* _PROBLEM TO SOLVE_
Starting at the line with "- TiIrZn2 (F-43m), (110)" and going on through the line with "- MgCu2In (Fm-3m), (110)", reproduce each line in the records below exactly and nothing more.
Start of Block
DFT results

- Sn2SbSe4 (Fdd2), (100) slab, film 3.5 angstroms in thickness: DFT (r2SCAN) density of states within about 0.2 eV of the Fermi level 0.375 states/eV per atom
- Zn3PBrI2 (Pm), substitutional gallium impurity at the zinc site (site 3 of 3), 1-in-12 replacement: DFT-PBEsol net spin moment of the cell 0.926 μB, largest spin moment on one atom 0.194 μB
- MgZrSn (P4/nmm), (100) surface, 10.2 Å film: DFT-PBEsol density of states within about 0.2 eV of the Fermi level 0.742 states/eV per atom
- TiSi2C3 (Cm), neutral titanium-site vacancy (site 2 of 2), supercell size: 48 atoms: hybrid DFT (HSE06) computed widest gap near the Fermi level 1.331 eV, computed gap between filled and empty levels 1.331 eV
- niobium pentoxide (C2/m), substitutional cobalt impurity at the niobium site, 12.5% Co-doped: DFT-PBEsol lattice constant a 8.649 Å, lattice constant b 6.547 Å, lattice constant c 5.998 Å, mean distance from the doped site to its 5 nearest neighbours 1.803 Å, change in volume per atom 0.653 %
- CaAu4Ag2 (I4/mmm), neutral gold-site vacancy, vs. pure elements, 28 atoms/cell: DFT (r2SCAN) formation energy 0.81 eV
- TiIrZn2 (F-43m), (110) slab, film 6.5 angstroms in thickness: DFT (r2SCAN) (remark: doubtful: the cell's symmetry or starting geometry may have kept it from a lower structure) work function 4.53 eV
- ZrSn2S5Se (Cm): DFT (r2SCAN) (remark: doubtful) electron effective mass 0.98 electron masses
- MgCu2In (Fm-3m), (110) slab, film 6.6 angstroms in thickness: DFT-PBEsol work function 4.35 eV
- SrAuZn2Sn (I4mm), (100) surface, 8.9 Å film: r²SCAN+SOC (remark: doubtful) density of states within about 0.2 eV of the Fermi level 0.333 states/eV per atom
- VCrMnGe (F-43m), (110) surface, 8.1 Å film: r²SCAN+rVV10 (remark: doubtful: it includes the strain energy of another functional's geometry) surface energy 2.04 J/m²
- Ag4Cu3 (C2/m): DFT (r2SCAN) lattice constant a 9.528 Å, lattice constant b 2.871 Å, lattice constant c 7.591 Å, density 9.952 g/cm³, mean distance to the nearest neighbour 2.594 Å, β of the conventional cell 91.01 °
- Pb4ZnSnHg2Te8 (C2/m): DFT (r2SCAN) mean distance from Sn to its 6 nearest neighbours 3.118 Å, mean distance from Zn to its 6 nearest neighbours 2.995 Å
- VCoGe (Pnma), (100) slab, film 8.9 angstroms in thickness: DFT (r2SCAN) computed band gap 0.00 eV
- TiMnPd14 (P4/mmm), neutral H interstitial, 32-atom cell: DFT (r2SCAN) density of states within about 0.4 eV of the Fermi level 0.910 states/eV per atom, spin polarisation near the Fermi level -8.19 %, net spin moment of the cell 10.54 μB, largest spin moment on one atom 4.242 μB
- MgB2S4 (I4/m): r²SCAN+D3(BJ)-ATM formation energy -0.80 eV per atom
End of Block
* _TASK OUTPUT_
- TiIrZn2 (F-43m), (110) slab, film 6.5 angstroms in thickness: DFT (r2SCAN) (remark: doubtful: the cell's symmetry or starting geometry may have kept it from a lower structure) work function 4.53 eV
- ZrSn2S5Se (Cm): DFT (r2SCAN) (remark: doubtful) electron effective mass 0.98 electron masses
- MgCu2In (Fm-3m), (110) slab, film 6.6 angstroms in thickness: DFT-PBEsol work function 4.35 eV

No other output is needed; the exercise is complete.